## What needs to be done
Your answer should be the lines below from the one with "In₁₆BSb₁₅ | I4̄3m" to the one with "ħω_p 6.65 eV |", both included, given again exactly and with nothing added.

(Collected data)
{"formula": "MnTeCl₆", "sg": "No. 34", "xc": "ML-DFT-HSE06", "predicted bandgap energy [eV]": 3.2}
{"formula": "AgRbSiF₆", "sg": "No. 186", "xc": "ML-DFT-HSE06", "predicted bandgap energy [eV]": 5.6}
{"formula": "PuCa₃Te₄", "sg": "No. 123", "xc": "ML-DFT-HSE06", "predicted bandgap energy [eV]": 0.0}
{"formula": "Tl2Zn3Se4", "sg": "P-4m2", "xc": "ML-DFT-HSE06", "predicted bandgap energy [eV]": 1.3}
{"formula": "Al₅Sb₃Se₃", "sg": "No. 26", "xc": "ML-DFT-HSE06", "predicted bandgap energy [eV]": 1.8}
{"formula": "Ga3VO7", "sg": "C2", "xc": "ML-DFT-HSE06", "predicted bandgap energy [eV]": 4.4}
{"formula": "Sr₃Ba₉Ge₄O₄", "sg": "No. 221", "xc": "ML-GW (G0W0 from r2SCAN)", "predicted bandgap energy [eV]": 0.4}
{"formula": "La16Ti23CO72", "sg": "Cm", "xc": "ML-DFT-HSE06", "predicted bandgap energy [eV]": 4.4}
ML estimates for possibly hypothetical materials

| Formula | Symmetry | Case | Functional | Remark | Result |
|---|---|---|---|---|---|
| magnesium tellurite (MgTeO₃) | Pbca | (001) surface plane | ML-r2SCAN+rVV10 | - | E_surf 0.43 J/m² |
| HfPt₂ | Fd3̄m | (111) surface plane | ML-r2SCAN | - | work function Φ 4.58 eV |
| Y₂HfCo₂ | Immm | - | ML-r2SCAN | - | compression modulus 84 GPa |
| Mn₃Cu₃Ni₂Ag₂Au₁₀ | P1 | - | ML-r2SCAN | - | ρ(300 K) 10.9 μΩ cm |
| Ag₃Co₉O₁₆ | F4̄3m | - | ML-r2SCAN+U | - | shear modulus 56 GPa |
| C₁₄H₁₀Fe₄Te₆Zn | P1̄ | - | ML-r2SCAN+rVV10 | - | shear modulus 11.6 GPa |
| Na2Li4SbH | I41/amd | - | ML-HSE06 | - | heat of formation -0.38 eV atom⁻¹ |
| lutetium arsenate (LuAsO₄) | P4₂/mmc | (203) surface plane | ML-r2SCAN | - | ionization potential (IP) 7.52 eV |
| SrPaTl₂C₂Cl₁₄ | P3m1 | - | ML-r2SCAN+rVV10 | - | effective mass of a hole (m*h) 42 m_0 |
| Cd₄ZnTe₅ | R3m | point defect Fe_Zn, under the most favorable growth conditions for the defect | ML-r2SCAN+rVV10 with HSE06 band edges | further charges may be stable | E_form (EF at midgap) 0.34 eV |
| In₁₆BSb₁₅ | I4̄3m | - | ML-r2SCAN+rVV10 | - | predicted band gap 0.00 eV |
| Sr₃Zn₂Ga₃ | Cmcm | - | ML-r2SCAN | - | predicted band gap 0.00 eV |
| MnSe₂ in bilayer form | - | - | ML-r2SCAN+rVV10 | this method failed a lab check | ideal work of separation 0.316 J/m² |
| YFeRh3B | P6/mmm | - | ML-PBEsol | - | ρ(300 K) 50 μΩ cm |
| Mg4In5Sn2 | P2/m | - | ML-r2SCAN | - | plasma energy ħω_p 6.65 eV |
| 1L PtS₂/TiC(100) interface | - | - | ML-r2SCAN+rVV10 with HSE06 band edges | this method failed a lab check | Schottky barrier Φn 0.72 eV |
| Na₂LiAlAs₂ | Cmce | (131) surface plane | an ML model of the study of adsorption in HSE06 (starting from r2SCAN's structures) | - | ΔE_O* (HSE06) 0.02 eV |
| ThZr₅C₄N₂ | R3̄ | - | ML-PBEsol | - | predicted band gap 0.00 eV |
| IrPt₂Zn₈ | Immm | - | ML-r2SCAN | - | compression modulus 142 GPa |
| trigonal lithium potassium sulfate | - | - | ML-r2SCAN+U | - | compression modulus 36.7 GPa |
| melt-quenched amorphous W–La–B–O–N (19.1 at.% W, 10.4 at.% La, 5.2 at.% B, 33.9 at.% O and 31.3 at.% N) | - | - | ML-r2SCAN+rVV10 | a learned potential made the glass | tensile modulus 85 GPa |
| melt-quenched amorphous Si–B–Al–Ti–O (15.8 at.% Si, 8.3 at.% B, 7.2 at.% Al, 4.7 at.% Ti and 64.1 at.% O) | - | - | ML-r2SCAN | a learned potential made the glass | static k value 5.24 |
| Zr₄₁Si₂₃ | P422 | point defect V_Zr⁰, Zr-rich limit | ML-r2SCAN | - | defect formation enthalpy ΔHf 0.80 eV |
| melt-quenched amorphous Ti–Si–Al–Sr–O (21.9 at.% Ti, 6.3 at.% Si, 4.5 at.% Al, 2.1 at.% Sr and 65.2 at.% O) | - | - | ML-r2SCAN | a learned potential made the glass | static k value 17.1 |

## Reply to the exercise
| In₁₆BSb₁₅ | I4̄3m | - | ML-r2SCAN+rVV10 | - | predicted band gap 0.00 eV |
| Sr₃Zn₂Ga₃ | Cmcm | - | ML-r2SCAN | - | predicted band gap 0.00 eV |
| MnSe₂ in bilayer form | - | - | ML-r2SCAN+rVV10 | this method failed a lab check | ideal work of separation 0.316 J/m² |
| YFeRh3B | P6/mmm | - | ML-PBEsol | - | ρ(300 K) 50 μΩ cm |
| Mg4In5Sn2 | P2/m | - | ML-r2SCAN | - | plasma energy ħω_p 6.65 eV |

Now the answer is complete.